What you need to do:
What is the number of lines below that include the string "field"? Provide that number alone.

Records shown:

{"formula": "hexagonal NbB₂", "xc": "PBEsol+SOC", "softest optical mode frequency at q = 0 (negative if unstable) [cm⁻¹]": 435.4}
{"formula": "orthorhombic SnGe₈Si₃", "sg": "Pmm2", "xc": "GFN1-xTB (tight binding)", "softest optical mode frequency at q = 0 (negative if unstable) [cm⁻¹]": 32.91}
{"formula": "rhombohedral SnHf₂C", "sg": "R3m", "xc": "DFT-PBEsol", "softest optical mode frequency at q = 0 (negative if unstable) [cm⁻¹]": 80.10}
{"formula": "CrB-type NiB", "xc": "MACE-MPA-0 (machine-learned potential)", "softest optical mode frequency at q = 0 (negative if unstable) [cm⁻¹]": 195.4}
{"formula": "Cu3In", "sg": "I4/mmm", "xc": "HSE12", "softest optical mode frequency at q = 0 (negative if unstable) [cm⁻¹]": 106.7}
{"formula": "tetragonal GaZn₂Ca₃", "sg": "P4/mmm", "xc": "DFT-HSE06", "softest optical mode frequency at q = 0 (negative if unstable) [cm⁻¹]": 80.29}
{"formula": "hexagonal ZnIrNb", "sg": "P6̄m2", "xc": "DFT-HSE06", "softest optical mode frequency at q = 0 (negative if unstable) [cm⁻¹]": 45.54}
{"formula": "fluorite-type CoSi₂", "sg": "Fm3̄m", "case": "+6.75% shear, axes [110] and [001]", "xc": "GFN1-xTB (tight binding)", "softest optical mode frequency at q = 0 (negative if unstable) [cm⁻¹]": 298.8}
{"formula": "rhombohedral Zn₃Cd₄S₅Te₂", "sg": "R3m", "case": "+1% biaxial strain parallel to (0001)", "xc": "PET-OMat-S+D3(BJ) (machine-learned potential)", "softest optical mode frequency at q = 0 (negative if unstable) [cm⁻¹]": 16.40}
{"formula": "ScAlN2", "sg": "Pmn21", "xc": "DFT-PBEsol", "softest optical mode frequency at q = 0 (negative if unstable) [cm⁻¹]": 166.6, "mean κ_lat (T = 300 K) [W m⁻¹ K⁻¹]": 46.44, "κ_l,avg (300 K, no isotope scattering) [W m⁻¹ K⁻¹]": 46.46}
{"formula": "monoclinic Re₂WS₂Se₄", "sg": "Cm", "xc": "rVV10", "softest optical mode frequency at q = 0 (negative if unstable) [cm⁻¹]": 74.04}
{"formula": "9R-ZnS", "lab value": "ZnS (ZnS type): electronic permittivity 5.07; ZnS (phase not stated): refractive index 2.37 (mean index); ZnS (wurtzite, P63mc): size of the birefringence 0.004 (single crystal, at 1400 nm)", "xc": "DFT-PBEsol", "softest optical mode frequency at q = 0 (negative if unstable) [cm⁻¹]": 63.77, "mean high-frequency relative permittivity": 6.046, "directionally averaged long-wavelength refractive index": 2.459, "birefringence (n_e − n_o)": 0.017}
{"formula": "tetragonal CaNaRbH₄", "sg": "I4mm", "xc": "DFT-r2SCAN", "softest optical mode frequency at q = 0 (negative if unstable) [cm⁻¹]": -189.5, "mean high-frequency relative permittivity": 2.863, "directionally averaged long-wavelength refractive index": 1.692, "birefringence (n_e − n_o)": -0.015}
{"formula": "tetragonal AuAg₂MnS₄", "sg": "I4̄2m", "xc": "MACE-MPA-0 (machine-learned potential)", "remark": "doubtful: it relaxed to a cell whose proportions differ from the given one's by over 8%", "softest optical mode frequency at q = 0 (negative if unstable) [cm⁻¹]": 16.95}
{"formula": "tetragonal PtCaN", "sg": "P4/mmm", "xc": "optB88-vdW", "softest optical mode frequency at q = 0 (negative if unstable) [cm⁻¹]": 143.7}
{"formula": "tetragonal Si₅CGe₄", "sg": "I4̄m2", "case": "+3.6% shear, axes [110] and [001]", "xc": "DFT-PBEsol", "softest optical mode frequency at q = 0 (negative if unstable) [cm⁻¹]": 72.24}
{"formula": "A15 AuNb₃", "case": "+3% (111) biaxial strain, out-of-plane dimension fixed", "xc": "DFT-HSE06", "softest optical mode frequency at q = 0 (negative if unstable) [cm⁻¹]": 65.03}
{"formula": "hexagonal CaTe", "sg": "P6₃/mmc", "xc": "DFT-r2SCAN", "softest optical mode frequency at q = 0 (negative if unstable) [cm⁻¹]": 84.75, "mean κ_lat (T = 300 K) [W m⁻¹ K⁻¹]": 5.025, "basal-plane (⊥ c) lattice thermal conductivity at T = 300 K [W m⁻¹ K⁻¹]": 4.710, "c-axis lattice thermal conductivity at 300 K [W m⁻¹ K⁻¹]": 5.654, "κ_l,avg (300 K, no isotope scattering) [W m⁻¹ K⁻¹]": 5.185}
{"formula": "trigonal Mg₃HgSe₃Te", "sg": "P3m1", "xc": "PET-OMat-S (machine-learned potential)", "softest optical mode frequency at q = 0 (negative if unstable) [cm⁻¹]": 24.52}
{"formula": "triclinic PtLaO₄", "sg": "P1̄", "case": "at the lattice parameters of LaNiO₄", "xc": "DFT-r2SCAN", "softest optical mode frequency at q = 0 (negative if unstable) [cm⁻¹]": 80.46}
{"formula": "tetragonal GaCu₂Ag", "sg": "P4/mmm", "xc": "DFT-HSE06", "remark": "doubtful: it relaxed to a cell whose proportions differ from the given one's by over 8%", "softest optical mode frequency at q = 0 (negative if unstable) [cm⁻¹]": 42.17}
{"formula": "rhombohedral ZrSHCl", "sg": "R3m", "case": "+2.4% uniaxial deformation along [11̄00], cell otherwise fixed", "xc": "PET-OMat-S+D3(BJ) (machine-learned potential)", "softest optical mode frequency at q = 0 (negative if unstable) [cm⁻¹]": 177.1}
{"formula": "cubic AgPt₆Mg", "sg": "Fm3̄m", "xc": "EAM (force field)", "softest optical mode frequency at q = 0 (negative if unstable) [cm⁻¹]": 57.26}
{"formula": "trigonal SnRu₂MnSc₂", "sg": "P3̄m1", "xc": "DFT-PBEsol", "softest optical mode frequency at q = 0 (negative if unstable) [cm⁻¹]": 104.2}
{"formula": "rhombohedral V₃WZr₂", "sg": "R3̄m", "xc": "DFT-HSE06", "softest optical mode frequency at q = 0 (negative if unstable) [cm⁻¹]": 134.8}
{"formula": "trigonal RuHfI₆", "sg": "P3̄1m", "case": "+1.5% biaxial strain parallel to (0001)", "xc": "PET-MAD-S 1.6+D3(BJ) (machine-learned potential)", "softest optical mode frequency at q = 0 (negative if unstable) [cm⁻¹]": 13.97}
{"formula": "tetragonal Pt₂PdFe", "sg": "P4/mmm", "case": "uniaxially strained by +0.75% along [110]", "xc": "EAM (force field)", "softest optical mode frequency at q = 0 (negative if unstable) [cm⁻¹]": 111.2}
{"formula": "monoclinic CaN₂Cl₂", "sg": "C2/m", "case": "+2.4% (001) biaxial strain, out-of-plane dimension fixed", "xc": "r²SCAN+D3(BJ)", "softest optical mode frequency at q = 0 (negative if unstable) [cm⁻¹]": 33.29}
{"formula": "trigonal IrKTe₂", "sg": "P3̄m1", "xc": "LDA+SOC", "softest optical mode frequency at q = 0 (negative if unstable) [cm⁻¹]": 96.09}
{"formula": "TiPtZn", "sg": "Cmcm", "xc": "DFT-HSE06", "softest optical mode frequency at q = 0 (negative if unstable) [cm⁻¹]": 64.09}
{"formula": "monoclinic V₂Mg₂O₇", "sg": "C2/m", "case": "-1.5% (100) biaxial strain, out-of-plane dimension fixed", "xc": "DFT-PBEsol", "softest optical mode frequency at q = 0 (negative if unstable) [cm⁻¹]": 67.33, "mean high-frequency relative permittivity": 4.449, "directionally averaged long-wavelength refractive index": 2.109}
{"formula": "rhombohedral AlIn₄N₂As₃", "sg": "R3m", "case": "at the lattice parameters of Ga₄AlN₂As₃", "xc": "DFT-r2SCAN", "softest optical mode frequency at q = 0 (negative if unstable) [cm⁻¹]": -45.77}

Exercise output:
2